> [How to complete this task]:
Scan the records below for the line containing "Zn2CrS4 (space group" and the line containing "Pd3Ru5B2 (space group". Copy both, plus every line between, exactly.

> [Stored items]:
OsPt (space group P4/nmm, #129) / ML-r²SCAN / cohesive energy of the solid 6.79 eV atom⁻¹
Ba4MoSn3 (space group Pmm2) / ML-r²SCAN / cohesive energy of the solid 3.40 eV atom⁻¹
Ta20AlSi42 (space group P2) / ML-r²SCAN / cohesive energy of the solid 6.12 eV atom⁻¹
BaCaLaSbO6 (space group P-1) / ML-r²SCAN / cohesive energy of the solid 5.64 eV atom⁻¹
MgCa2Al3 (space group P4/mmm, #123) / ML-r²SCAN / cohesive energy of the solid 2.92 eV atom⁻¹
CsPaO3 (space group Pm-3m) / ML-r²SCAN+rVV10 / cohesive energy of the solid 6.63 eV atom⁻¹
Sr2SiS4 (space group P21/c) / ML-r²SCAN+rVV10 / cohesive energy of the solid 4.83 eV atom⁻¹
RbCs3In2I6 (space group C2/m, #12) / ML-r²SCAN+rVV10 / cohesive energy of the solid 2.73 eV atom⁻¹
MgHfS3 (space group C2/m) / ML-r²SCAN / cohesive energy of the solid 5.09 eV atom⁻¹
La3PdGe3 (space group Imm2) / ML-r²SCAN / cohesive energy of the solid 4.88 eV atom⁻¹
NaSr2InI6 (space group R3) / ML-r²SCAN+rVV10 / cohesive energy of the solid 3.17 eV atom⁻¹
Bi3AgS (space group Pnma, #62) / ML-r²SCAN+rVV10 / cohesive energy of the solid 2.80 eV atom⁻¹
NiHfGeTe3 (space group Cmcm, #63) / ML-r²SCAN+rVV10 / cohesive energy of the solid 4.38 eV atom⁻¹
Ag2Cu(SeO3)2 (space group C2/m, #12) / ML-r²SCAN+rVV10 / cohesive energy of the solid 3.64 eV atom⁻¹
Ba3SbBO3 (space group P6_3/mmc, #194) / ML-r²SCAN / cohesive energy of the solid 5.53 eV atom⁻¹
Zn2CrS4 (space group I-42m, #121) / ML-r²SCAN+rVV10 / cohesive energy of the solid 3.48 eV atom⁻¹
PH4P2SO2F5 (space group P2_1/m, #11) / ML-r²SCAN+rVV10 / cohesive energy of the solid 3.84 eV atom⁻¹
Co7Zn4Ga (space group P-1, #2) / ML-r²SCAN / cohesive energy of the solid 3.51 eV atom⁻¹
Sb2RuN (space group P-6m2) / ML-r²SCAN / cohesive energy of the solid 3.91 eV atom⁻¹
Ti5Si4O2 (space group P-3m1) / ML-r²SCAN / cohesive energy of the solid 5.68 eV atom⁻¹
Pd3Ru5B2 (space group P4/mbm, #127) / ML-r²SCAN / cohesive energy of the solid 5.58 eV atom⁻¹
Sc31BiO64 (space group I-4m2, #119) / ML-r²SCAN / cohesive energy of the solid 6.31 eV atom⁻¹
LaVCd3FeNi2Pd2 (space group P6_3mc, #186) / ML-r²SCAN / cohesive energy of the solid 3.64 eV atom⁻¹
Pd5Ca2Si (space group P4_2/mcm, #132) / ML-r²SCAN / cohesive energy of the solid 4.44 eV atom⁻¹
Tl3Ce3SnS8 (space group R-3m, #166) / ML-r²SCAN+rVV10 / cohesive energy of the solid 4.67 eV atom⁻¹
TiCo2O5 (space group C2/c, #15) / ML-r²SCAN+rVV10 / cohesive energy of the solid 5.71 eV atom⁻¹
Ti2W8Fe5 (space group P42/mnm) / ML-r²SCAN / cohesive energy of the solid 6.42 eV atom⁻¹
BaBeCe2O6 (space group P2_1/m, #11) / ML-r²SCAN / cohesive energy of the solid 6.52 eV atom⁻¹
TaNb7Zn24N24 (space group Pnnm, #58) / ML-r²SCAN / cohesive energy of the solid 4.14 eV atom⁻¹
BaCu7SiAs9Se14 (space group Pmc21) / ML-r²SCAN+rVV10 / cohesive energy of the solid 3.46 eV atom⁻¹
Co3Ni4Pt2 (space group C2/m, #12) / ML-r²SCAN / cohesive energy of the solid 4.96 eV atom⁻¹
Ca7HfNi7Pt46 (space group P1, #1) / ML-r²SCAN / cohesive energy of the solid 5.64 eV atom⁻¹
{"compound": "Ca2GeBi4Pb2", "space_group": "P-3m1", "system": "(10-13) surface", "method": "ML-r2SCAN", "workfunction [eV]": 3.82}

> [The completed task]:
Zn2CrS4 (space group I-42m, #121) / ML-r²SCAN+rVV10 / cohesive energy of the solid 3.48 eV atom⁻¹
PH4P2SO2F5 (space group P2_1/m, #11) / ML-r²SCAN+rVV10 / cohesive energy of the solid 3.84 eV atom⁻¹
Co7Zn4Ga (space group P-1, #2) / ML-r²SCAN / cohesive energy of the solid 3.51 eV atom⁻¹
Sb2RuN (space group P-6m2) / ML-r²SCAN / cohesive energy of the solid 3.91 eV atom⁻¹
Ti5Si4O2 (space group P-3m1) / ML-r²SCAN / cohesive energy of the solid 5.68 eV atom⁻¹
Pd3Ru5B2 (space group P4/mbm, #127) / ML-r²SCAN / cohesive energy of the solid 5.58 eV atom⁻¹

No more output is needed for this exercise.